Assignment.
When you find the line with "Mg-Pt-Bi compound MgPtBi" among the records below, reproduce it and each line after it exactly, ending with the line with "half-Heusler ScPtBi by".

The data.
------------------------------

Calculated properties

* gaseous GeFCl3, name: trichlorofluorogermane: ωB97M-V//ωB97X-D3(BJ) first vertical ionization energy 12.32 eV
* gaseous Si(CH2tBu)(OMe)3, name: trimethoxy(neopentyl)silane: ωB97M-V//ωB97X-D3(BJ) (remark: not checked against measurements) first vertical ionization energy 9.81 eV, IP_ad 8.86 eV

------------------------------

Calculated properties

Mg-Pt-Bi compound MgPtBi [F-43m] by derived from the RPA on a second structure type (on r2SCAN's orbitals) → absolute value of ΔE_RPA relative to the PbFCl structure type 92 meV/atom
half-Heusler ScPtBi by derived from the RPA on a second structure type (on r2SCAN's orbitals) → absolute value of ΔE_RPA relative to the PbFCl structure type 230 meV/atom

------------------------------

Problem solution.
Mg-Pt-Bi compound MgPtBi [F-43m] by derived from the RPA on a second structure type (on r2SCAN's orbitals) → absolute value of ΔE_RPA relative to the PbFCl structure type 92 meV/atom
half-Heusler ScPtBi by derived from the RPA on a second structure type (on r2SCAN's orbitals) → absolute value of ΔE_RPA relative to the PbFCl structure type 230 meV/atom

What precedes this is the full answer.